## [Task prompt]
Reproduce the data word for word, keeping every line complete.

==== Material for the task ====

rhombohedral Zn2Gd2Cl (space group R-3m, No. 166) was studied in ML-DFT (r2SCAN), where its spin polarization ratio at the Fermi energy (absolute value) equals 2.2 %.
rhombohedral Ni3Ga3CrMnO12 (space group R3m, No. 160) was studied in ML-r2SCAN+U, where its spin polarization ratio at the Fermi energy (absolute value) equals 100.0 %.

Estimates from a network trained on simulations.

ML-r2SCAN with HSE06 band edges predicts that antisite Zr on the C sublattice (Zr$_\text{C}$) in CaZrC$_{2}$O$_{7}$ in C2 (remark: further charges may be stable) has a trap level E$_{t}$ − E$_{v}$ (1+/0) of 1.53 eV.
ML-r²SCAN gives the (001) surface of CeAg2Ge2 in I4/mmm a vacuum work function of 3.61 eV.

{"formula": "Na2RbSr2F7", "sg": "I4/mmm", "xc": "ML-r2SCAN shifted to the HSE06 gap", "predicted onset energy in excess of the band gap E_g [eV]": 0.218}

# Values estimated by a neural network for real and hypothetical materials (not simulated directly)

Calculations on a (100) slab of tetragonal rubidium neodymium oxide (RbNdO₂) (space group I4₁/amd, no. 141) (from the bulk band edges) with ML-DFT-HSE06 (remark: 4f levels left out) yield an ionization energy of 4.34 eV.
With ML-DFT-HSE06, we obtain for tetragonal niobium nickel telluride (NbNi₆Te₂) (space group I4mm, no. 107) a predicted E_gap of 0.00 eV.
With ML-r2SCAN+rVV10, we obtain for amorphous Zn41Hf37Ga22 oxide (remark: a learned potential made the glass) an elastic modulus of 114 GPa.
Calculations on a rhombohedral Y₂SiCl₂(101̄0) slab (space group R3̄m, no. 166) with ML-DFT-r2SCAN yield an ionization energy of 4.25 eV.
Calculations on triclinic C₁₂H₁₁Br₂NO₂ (space group P1̄, no. 2) with ML-r2SCAN+rVV10 yield a formation energy per atom of -0.15 eV/atom.
With ML-r2SCAN+rVV10 with HSE06 band edges, we obtain for monolayer GaS on Zn(10-10) (remark: this method failed a lab check) a Schottky barrier Φn of 0.74 eV.
Calculations on C-H-Si glass (14 at.% H and 12 at.% Si, balance C, mass density 3.136 g cm⁻³) with ML-r2SCAN+rVV10 (remark: a learned potential made the glass) yield a formation energy E_f of 0.51 eV/atom.
With ML-r2SCAN+rVV10, we obtain for bilayer phosphorus (group 64) (remark: this method failed a lab check) a reversible work of separation per unit interface area of 0.374 J m⁻².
Ni interstitial migration in tetragonal NiTa (space group #123) (path: the easiest) was studied in ML-r2SCAN on a learned potential's paths, where its migration barrier equals 0.38 eV.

# ML estimates for known or invented materials

Task: estimate the ML-r²SCAN result for Cd2Os(CN)6 (P-31m, No. 162) (at 300 K).
Answer: κph 1.89 W/m·K

Q: What does ML-r2SCAN+rVV10 shifted to the HSE06 gap give for C8H5CrNO3 (P21/c)?
A: The direct optical absorption onset E_onset at 1 μm⁻¹ is 3.63 eV.

Q: What does ML-r²SCAN give for RbPF6 (R-3, No. 148)?
A: The vibrational Helmholtz free energy at 298 K is 28 meV atom⁻¹.

Task: estimate the ML-r²SCAN result for HfTiTa14 (Cmmm).
Answer: largest intraband plasma frequency 6.71 eV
Properties predicted by machine learning for known or invented materials (not simulated directly).

With ML-r2SCAN, we obtain for Sc$_{3}$GaSi$_{2}$SnAs$_{2}$ [I$\bar{4}$2m] an imaginary part of the interband dielectric function at 2 eV of 18.3.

====

## [Output for this exercise]
rhombohedral Zn2Gd2Cl (space group R-3m, No. 166) was studied in ML-DFT (r2SCAN), where its spin polarization ratio at the Fermi energy (absolute value) equals 2.2 %.
rhombohedral Ni3Ga3CrMnO12 (space group R3m, No. 160) was studied in ML-r2SCAN+U, where its spin polarization ratio at the Fermi energy (absolute value) equals 100.0 %.

Estimates from a network trained on simulations.

ML-r2SCAN with HSE06 band edges predicts that antisite Zr on the C sublattice (Zr$_\text{C}$) in CaZrC$_{2}$O$_{7}$ in C2 (remark: further charges may be stable) has a trap level E$_{t}$ − E$_{v}$ (1+/0) of 1.53 eV.
ML-r²SCAN gives the (001) surface of CeAg2Ge2 in I4/mmm a vacuum work function of 3.61 eV.

{"formula": "Na2RbSr2F7", "sg": "I4/mmm", "xc": "ML-r2SCAN shifted to the HSE06 gap", "predicted onset energy in excess of the band gap E_g [eV]": 0.218}

# Values estimated by a neural network for real and hypothetical materials (not simulated directly)

Calculations on a (100) slab of tetragonal rubidium neodymium oxide (RbNdO₂) (space group I4₁/amd, no. 141) (from the bulk band edges) with ML-DFT-HSE06 (remark: 4f levels left out) yield an ionization energy of 4.34 eV.
With ML-DFT-HSE06, we obtain for tetragonal niobium nickel telluride (NbNi₆Te₂) (space group I4mm, no. 107) a predicted E_gap of 0.00 eV.
With ML-r2SCAN+rVV10, we obtain for amorphous Zn41Hf37Ga22 oxide (remark: a learned potential made the glass) an elastic modulus of 114 GPa.
Calculations on a rhombohedral Y₂SiCl₂(101̄0) slab (space group R3̄m, no. 166) with ML-DFT-r2SCAN yield an ionization energy of 4.25 eV.
Calculations on triclinic C₁₂H₁₁Br₂NO₂ (space group P1̄, no. 2) with ML-r2SCAN+rVV10 yield a formation energy per atom of -0.15 eV/atom.
With ML-r2SCAN+rVV10 with HSE06 band edges, we obtain for monolayer GaS on Zn(10-10) (remark: this method failed a lab check) a Schottky barrier Φn of 0.74 eV.
Calculations on C-H-Si glass (14 at.% H and 12 at.% Si, balance C, mass density 3.136 g cm⁻³) with ML-r2SCAN+rVV10 (remark: a learned potential made the glass) yield a formation energy E_f of 0.51 eV/atom.
With ML-r2SCAN+rVV10, we obtain for bilayer phosphorus (group 64) (remark: this method failed a lab check) a reversible work of separation per unit interface area of 0.374 J m⁻².
Ni interstitial migration in tetragonal NiTa (space group #123) (path: the easiest) was studied in ML-r2SCAN on a learned potential's paths, where its migration barrier equals 0.38 eV.

# ML estimates for known or invented materials

Task: estimate the ML-r²SCAN result for Cd2Os(CN)6 (P-31m, No. 162) (at 300 K).
Answer: κph 1.89 W/m·K

Q: What does ML-r2SCAN+rVV10 shifted to the HSE06 gap give for C8H5CrNO3 (P21/c)?
A: The direct optical absorption onset E_onset at 1 μm⁻¹ is 3.63 eV.

Q: What does ML-r²SCAN give for RbPF6 (R-3, No. 148)?
A: The vibrational Helmholtz free energy at 298 K is 28 meV atom⁻¹.

Task: estimate the ML-r²SCAN result for HfTiTa14 (Cmmm).
Answer: largest intraband plasma frequency 6.71 eV
Properties predicted by machine learning for known or invented materials (not simulated directly).

With ML-r2SCAN, we obtain for Sc$_{3}$GaSi$_{2}$SnAs$_{2}$ [I$\bar{4}$2m] an imaginary part of the interband dielectric function at 2 eV of 18.3.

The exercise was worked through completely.